Return all lines of the records that contain the word "Pbam".

Saved entries
****************

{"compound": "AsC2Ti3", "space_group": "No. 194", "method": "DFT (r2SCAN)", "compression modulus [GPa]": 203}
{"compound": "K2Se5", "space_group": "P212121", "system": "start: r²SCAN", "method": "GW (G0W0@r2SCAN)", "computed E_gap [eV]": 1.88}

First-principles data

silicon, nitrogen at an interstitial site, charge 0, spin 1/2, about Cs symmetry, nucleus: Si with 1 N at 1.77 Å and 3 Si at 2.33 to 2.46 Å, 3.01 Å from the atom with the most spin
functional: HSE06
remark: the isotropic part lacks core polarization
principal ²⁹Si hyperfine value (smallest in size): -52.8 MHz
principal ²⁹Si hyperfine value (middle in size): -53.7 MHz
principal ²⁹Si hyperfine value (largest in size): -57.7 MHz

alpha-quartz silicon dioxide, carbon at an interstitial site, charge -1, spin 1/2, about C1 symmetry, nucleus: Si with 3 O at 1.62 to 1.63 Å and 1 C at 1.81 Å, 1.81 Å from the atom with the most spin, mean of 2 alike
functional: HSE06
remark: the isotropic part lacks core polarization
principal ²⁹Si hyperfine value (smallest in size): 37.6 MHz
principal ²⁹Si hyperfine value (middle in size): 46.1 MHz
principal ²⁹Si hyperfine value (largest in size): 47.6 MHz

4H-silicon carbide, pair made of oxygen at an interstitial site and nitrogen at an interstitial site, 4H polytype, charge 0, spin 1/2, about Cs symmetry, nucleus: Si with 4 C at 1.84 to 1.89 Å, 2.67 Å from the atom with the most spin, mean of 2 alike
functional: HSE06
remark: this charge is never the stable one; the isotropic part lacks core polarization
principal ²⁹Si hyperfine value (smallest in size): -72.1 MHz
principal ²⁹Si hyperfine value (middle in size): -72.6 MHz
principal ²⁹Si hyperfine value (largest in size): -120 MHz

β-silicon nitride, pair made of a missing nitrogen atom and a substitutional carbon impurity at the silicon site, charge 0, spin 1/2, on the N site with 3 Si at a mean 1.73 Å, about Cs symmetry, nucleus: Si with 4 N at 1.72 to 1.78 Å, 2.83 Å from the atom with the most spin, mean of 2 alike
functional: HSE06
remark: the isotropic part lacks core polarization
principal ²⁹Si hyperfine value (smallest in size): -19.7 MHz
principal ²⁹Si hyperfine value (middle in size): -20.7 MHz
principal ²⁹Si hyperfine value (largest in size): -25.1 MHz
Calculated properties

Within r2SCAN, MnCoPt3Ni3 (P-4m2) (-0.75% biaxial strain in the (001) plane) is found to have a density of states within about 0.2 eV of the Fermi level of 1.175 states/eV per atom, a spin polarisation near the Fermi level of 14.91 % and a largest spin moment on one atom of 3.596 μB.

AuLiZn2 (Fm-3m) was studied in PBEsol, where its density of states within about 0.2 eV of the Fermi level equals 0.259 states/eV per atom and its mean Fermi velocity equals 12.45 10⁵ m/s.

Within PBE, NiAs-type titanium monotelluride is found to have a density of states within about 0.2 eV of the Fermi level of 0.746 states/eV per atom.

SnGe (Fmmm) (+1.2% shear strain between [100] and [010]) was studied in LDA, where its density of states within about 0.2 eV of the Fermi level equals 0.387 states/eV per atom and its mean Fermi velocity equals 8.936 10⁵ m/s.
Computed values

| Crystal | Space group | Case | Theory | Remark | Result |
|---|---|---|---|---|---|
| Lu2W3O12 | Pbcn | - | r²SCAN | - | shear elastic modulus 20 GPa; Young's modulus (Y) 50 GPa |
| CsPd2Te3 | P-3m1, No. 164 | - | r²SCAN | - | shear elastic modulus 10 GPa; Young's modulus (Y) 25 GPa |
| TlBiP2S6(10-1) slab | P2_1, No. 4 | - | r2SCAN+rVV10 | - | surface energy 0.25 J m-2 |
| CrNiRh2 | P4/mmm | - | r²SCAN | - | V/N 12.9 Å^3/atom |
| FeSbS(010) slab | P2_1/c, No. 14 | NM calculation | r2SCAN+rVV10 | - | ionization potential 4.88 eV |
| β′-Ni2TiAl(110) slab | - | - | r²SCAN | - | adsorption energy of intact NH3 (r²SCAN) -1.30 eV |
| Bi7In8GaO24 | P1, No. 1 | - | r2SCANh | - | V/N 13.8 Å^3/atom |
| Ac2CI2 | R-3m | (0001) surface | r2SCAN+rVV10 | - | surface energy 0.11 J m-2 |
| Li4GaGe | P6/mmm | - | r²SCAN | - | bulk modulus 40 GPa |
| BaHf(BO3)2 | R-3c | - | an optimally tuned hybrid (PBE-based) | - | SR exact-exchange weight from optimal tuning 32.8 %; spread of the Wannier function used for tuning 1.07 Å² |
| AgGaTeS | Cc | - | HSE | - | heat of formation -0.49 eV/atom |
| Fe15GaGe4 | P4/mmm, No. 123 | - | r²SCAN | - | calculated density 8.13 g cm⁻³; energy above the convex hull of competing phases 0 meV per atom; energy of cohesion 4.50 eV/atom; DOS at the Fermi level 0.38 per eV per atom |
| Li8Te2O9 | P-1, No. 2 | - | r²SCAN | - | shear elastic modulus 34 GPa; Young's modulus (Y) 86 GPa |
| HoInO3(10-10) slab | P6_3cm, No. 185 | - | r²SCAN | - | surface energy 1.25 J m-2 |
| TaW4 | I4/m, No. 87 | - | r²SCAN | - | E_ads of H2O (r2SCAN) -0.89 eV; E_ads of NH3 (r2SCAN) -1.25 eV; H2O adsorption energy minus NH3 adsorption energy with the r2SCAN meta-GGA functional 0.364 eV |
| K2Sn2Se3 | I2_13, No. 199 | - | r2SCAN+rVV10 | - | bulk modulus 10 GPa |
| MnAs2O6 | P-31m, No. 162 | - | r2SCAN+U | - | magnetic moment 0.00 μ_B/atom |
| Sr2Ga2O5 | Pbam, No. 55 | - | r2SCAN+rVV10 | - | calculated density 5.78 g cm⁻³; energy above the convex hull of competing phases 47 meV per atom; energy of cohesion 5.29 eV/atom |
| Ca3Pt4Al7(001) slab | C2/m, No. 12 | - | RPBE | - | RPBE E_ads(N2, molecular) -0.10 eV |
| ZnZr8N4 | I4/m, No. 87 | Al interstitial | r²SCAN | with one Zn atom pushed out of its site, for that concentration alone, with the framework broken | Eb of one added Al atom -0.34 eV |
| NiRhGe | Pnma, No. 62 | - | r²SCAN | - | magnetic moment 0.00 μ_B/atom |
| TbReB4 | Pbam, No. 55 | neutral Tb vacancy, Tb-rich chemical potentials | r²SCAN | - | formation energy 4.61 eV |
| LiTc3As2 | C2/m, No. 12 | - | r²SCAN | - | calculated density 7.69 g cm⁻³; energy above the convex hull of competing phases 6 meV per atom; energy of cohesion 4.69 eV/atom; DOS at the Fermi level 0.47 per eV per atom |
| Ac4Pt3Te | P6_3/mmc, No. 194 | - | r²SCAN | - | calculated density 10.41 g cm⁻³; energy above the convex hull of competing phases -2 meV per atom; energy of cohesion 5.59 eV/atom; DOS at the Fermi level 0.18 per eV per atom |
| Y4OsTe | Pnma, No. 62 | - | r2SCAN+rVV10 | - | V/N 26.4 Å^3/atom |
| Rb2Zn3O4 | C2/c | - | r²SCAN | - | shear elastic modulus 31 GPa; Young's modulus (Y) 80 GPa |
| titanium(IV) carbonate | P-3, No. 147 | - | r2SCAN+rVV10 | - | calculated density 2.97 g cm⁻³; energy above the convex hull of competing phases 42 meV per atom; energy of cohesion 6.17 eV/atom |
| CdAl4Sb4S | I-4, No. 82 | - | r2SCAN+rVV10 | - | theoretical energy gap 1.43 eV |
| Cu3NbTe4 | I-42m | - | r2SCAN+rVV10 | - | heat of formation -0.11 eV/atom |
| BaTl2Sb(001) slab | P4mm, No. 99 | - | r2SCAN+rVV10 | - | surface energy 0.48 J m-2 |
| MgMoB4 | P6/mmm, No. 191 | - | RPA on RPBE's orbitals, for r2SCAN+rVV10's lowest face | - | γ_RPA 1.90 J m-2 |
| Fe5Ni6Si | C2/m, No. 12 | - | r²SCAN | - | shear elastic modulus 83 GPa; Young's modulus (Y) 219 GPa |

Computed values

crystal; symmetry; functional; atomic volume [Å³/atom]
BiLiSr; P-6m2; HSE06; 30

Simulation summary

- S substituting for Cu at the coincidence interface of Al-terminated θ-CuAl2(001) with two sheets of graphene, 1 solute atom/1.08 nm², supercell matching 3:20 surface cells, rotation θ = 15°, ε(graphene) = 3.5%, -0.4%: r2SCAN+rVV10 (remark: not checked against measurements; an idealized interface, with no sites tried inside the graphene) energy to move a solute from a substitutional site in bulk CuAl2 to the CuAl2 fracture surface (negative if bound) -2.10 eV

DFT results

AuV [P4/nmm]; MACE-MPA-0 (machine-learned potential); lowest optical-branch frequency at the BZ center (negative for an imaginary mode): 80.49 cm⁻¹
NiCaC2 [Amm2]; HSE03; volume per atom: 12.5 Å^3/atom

****************

### REPLY
| Sr2Ga2O5 | Pbam, No. 55 | - | r2SCAN+rVV10 | - | calculated density 5.78 g cm⁻³; energy above the convex hull of competing phases 47 meV per atom; energy of cohesion 5.29 eV/atom |
| TbReB4 | Pbam, No. 55 | neutral Tb vacancy, Tb-rich chemical potentials | r²SCAN | - | formation energy 4.61 eV |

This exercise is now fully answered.